- [EXERCISE DIRECTIONS] Return the entire listing, character for character.

- [DATA SHOWN]
===
Calculated properties

With r2SCAN, we obtain for In₄HfMg₂ (space group Cmmm) a 5d-projected electron count per Hf site in the occupied bands of 3.4, a hafnium 5d band centre (filled states only, Fermi level at zero) of -1.85 eV, a 5s-projected electron count per In site in the occupied bands of 1.2, an indium 5s band centre (filled states only, Fermi level at zero) of -5.72 eV, a 5p-projected electron count per In site in the occupied bands of 2.4 and an indium 5p band centre (filled states only, Fermi level at zero) of -2.91 eV.
With r2SCAN+rVV10, we obtain for InGeF₃ (space group P2₁) a 5s-projected electron count per In site in the occupied bands of 1.8, a DOS-weighted average of E − E_VBM over occupied In 5s states of -1.88 eV, a 5p-projected electron count per In site in the occupied bands of 0.6, a DOS-weighted average of E − E_VBM over occupied In 5p states of -3.86 eV, a 4s-projected electron count per Ge site in the occupied bands of 1.4 and a DOS-weighted average of E − E_VBM over occupied Ge 4s states of -5.08 eV.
===
- [RESULT]
Calculated properties

With r2SCAN, we obtain for In₄HfMg₂ (space group Cmmm) a 5d-projected electron count per Hf site in the occupied bands of 3.4, a hafnium 5d band centre (filled states only, Fermi level at zero) of -1.85 eV, a 5s-projected electron count per In site in the occupied bands of 1.2, an indium 5s band centre (filled states only, Fermi level at zero) of -5.72 eV, a 5p-projected electron count per In site in the occupied bands of 2.4 and an indium 5p band centre (filled states only, Fermi level at zero) of -2.91 eV.
With r2SCAN+rVV10, we obtain for InGeF₃ (space group P2₁) a 5s-projected electron count per In site in the occupied bands of 1.8, a DOS-weighted average of E − E_VBM over occupied In 5s states of -1.88 eV, a 5p-projected electron count per In site in the occupied bands of 0.6, a DOS-weighted average of E − E_VBM over occupied In 5p states of -3.86 eV, a 4s-projected electron count per Ge site in the occupied bands of 1.4 and a DOS-weighted average of E − E_VBM over occupied Ge 4s states of -5.08 eV.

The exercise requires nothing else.